[REQUIRED ACTION]: Return the lines below that contain "learned".

DATASET EXTRACT Block Start

Calculated properties

Hg₅Se₄Te (100) surface (I4̄m2, tetragonal), 4.4 Å film by SevenNet-0 (machine-learned potential) → surface energy 0.05 J m-2
Ag₃Na₂Cl₅ (010) surface (C2/m, monoclinic), 5.9 Å film by DFT (PBEsol) → surface energy 0.34 J m-2
wurtzite magnesium telluride (101̄0) surface, 15.8 Å film by PET-OMat-S (machine-learned potential) → surface energy 0.28 J m-2
Be₂HgCdS₄ (112̄0) surface (P3m1, trigonal), 9.3 Å film by r²SCAN+D3(BJ)-ATM (remark: doubtful: it includes the strain energy of another functional's geometry) → surface energy 0.19 J m-2
L10 AgAu (101) surface (P4/mmm, tetragonal), 14.4 Å film by EAM (force field) → surface energy 0.95 J m-2
NiPtGe₂ (010) surface (P2₁/m, monoclinic), 7.2 Å film by DFT (PBE) (remark: doubtful: it includes the strain energy of another functional's geometry) → surface energy 1.29 J m-2
NiCoF₄ (010) surface (Cmmm, orthorhombic), 13.3 Å film by DFT (PBE) → surface energy 0.46 J m-2
SnZnPAs (112̄0) surface (R3m, rhombohedral), 6.2 Å film by PET-OMAD-S (machine-learned potential) → surface energy 0.66 J m-2
Ga₂Co (001) surface (P4/mmm, tetragonal), 5.7 Å film by PET-OMat-S (machine-learned potential) → surface energy 1.01 J m-2
Ga₃In₂As₄Sb (010) surface (Cm, monoclinic), 8.4 Å film by DFT (PBEsol) → surface energy 0.56 J m-2
HfO₂ (hafnium oxide) (P4₂/nmc, tetragonal), (100) surface, 8.8 Å film by DFT-LDA → surface energy 1.82 J m-2
rutile germanium dioxide (100) surface, 8.8 Å film by TPSS (remark: doubtful: it includes the strain energy of another functional's geometry) → surface energy 0.92 J m-2
MnNaP (100) surface (P4/nmm, tetragonal), 7.5 Å film by DFT (PBE) → surface energy 0.95 J m-2
NiNbSi (110) surface (F4̄3m, cubic), 10.0 Å film by DFT (PBEsol) (remark: doubtful: it includes the strain energy of another functional's geometry) → surface energy 2.06 J m-2
TaVC₂ (110) surface (P4/mmm, tetragonal), 4.4 Å film by r2SCAN meta-GGA (remark: doubtful: it includes the strain energy of another functional's geometry) → surface energy 1.65 J m-2
HgZnS2 (P3m1), (11-20) surface, 5.9 Å film by DFT (PBE) (remark: doubtful: it includes the strain energy of another functional's geometry) → surface energy 0.27 J m-2
AlInNSb (112̄0) surface (P3m1, trigonal), 5.8 Å film by PET-OMAD-S (machine-learned potential) → surface energy 0.40 J m-2
MnAs (manganese arsenide) (Pnma, orthorhombic), (001) surface, 6.0 Å film by rev-vdW-DF2 (remark: doubtful: it includes the strain energy of another functional's geometry) → surface energy 1.58 J m-2
PtPd2 (I4/mmm), (001) surface, 11.9 Å film by MACE-MPA-0 (machine-learned potential) → surface energy 1.68 J m-2
SnAl₂CdSb₄ (010) surface (Cm, monoclinic), 11.2 Å film by DFT (PBEsol) → surface energy 0.51 J m-2
CuAuPtCo (110) surface (Pmm2, orthorhombic), 8.9 Å film by SevenNet-0 (machine-learned potential) → surface energy 1.29 J m-2
MgSrSe₂ (110) surface (P4/mmm, tetragonal), 8.9 Å film by r2SCAN meta-GGA → surface energy 0.27 J m-2
TiHf₂N₃ (001) surface (Immm, orthorhombic), 4.7 Å film by DFT (PBEsol) → surface energy 3.24 J m-2
Y2ScNbO7 (Cm), (010) surface, 14.4 Å film by DFT (PBE) → surface energy 1.17 J m-2
CrNbN (100) surface (P4/nmm, tetragonal), 6.0 Å film by RPBE (remark: doubtful: it includes the strain energy of another functional's geometry) → surface energy 2.92 J m-2
Nb₂AsP (010) surface (Imm2, orthorhombic), 3.4 Å film by WC (remark: doubtful: it includes the strain energy of another functional's geometry) → surface energy 2.07 J m-2
Tl6TeO6 (R-3), (0001) surface, 11.2 Å film by DFT (PBE) → surface energy 0.10 J m-2
MgCdZn2O4 (Cm), (010) surface, 5.0 Å film by PBE+D3(BJ) (remark: doubtful: it includes the strain energy of another functional's geometry) → surface energy 1.21 J m-2
WVC (100) surface (Pmn2₁, orthorhombic), 7.4 Å film by PET-OMAD-S (machine-learned potential) → surface energy 3.64 J m-2
rock salt zinc oxide (001) surface (Fm3̄m, cubic), 10.7 Å film by DFT (PBEsol) → surface energy 0.76 J m-2
fluorite-type lutetium dihydride (110) surface, 10.6 Å film by MACE-MPA-0 (machine-learned potential) → surface energy 1.13 J m-2
PtNi2CuAl6 (P3m1), (11-20) surface, 8.2 Å film by r2SCAN meta-GGA → surface energy 1.61 J m-2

DATASET EXTRACT Block End

[ANSWER FOR THIS EXERCISE]:
Hg₅Se₄Te (100) surface (I4̄m2, tetragonal), 4.4 Å film by SevenNet-0 (machine-learned potential) → surface energy 0.05 J m-2
wurtzite magnesium telluride (101̄0) surface, 15.8 Å film by PET-OMat-S (machine-learned potential) → surface energy 0.28 J m-2
SnZnPAs (112̄0) surface (R3m, rhombohedral), 6.2 Å film by PET-OMAD-S (machine-learned potential) → surface energy 0.66 J m-2
Ga₂Co (001) surface (P4/mmm, tetragonal), 5.7 Å film by PET-OMat-S (machine-learned potential) → surface energy 1.01 J m-2
AlInNSb (112̄0) surface (P3m1, trigonal), 5.8 Å film by PET-OMAD-S (machine-learned potential) → surface energy 0.40 J m-2
PtPd2 (I4/mmm), (001) surface, 11.9 Å film by MACE-MPA-0 (machine-learned potential) → surface energy 1.68 J m-2
CuAuPtCo (110) surface (Pmm2, orthorhombic), 8.9 Å film by SevenNet-0 (machine-learned potential) → surface energy 1.29 J m-2
WVC (100) surface (Pmn2₁, orthorhombic), 7.4 Å film by PET-OMAD-S (machine-learned potential) → surface energy 3.64 J m-2
fluorite-type lutetium dihydride (110) surface, 10.6 Å film by MACE-MPA-0 (machine-learned potential) → surface energy 1.13 J m-2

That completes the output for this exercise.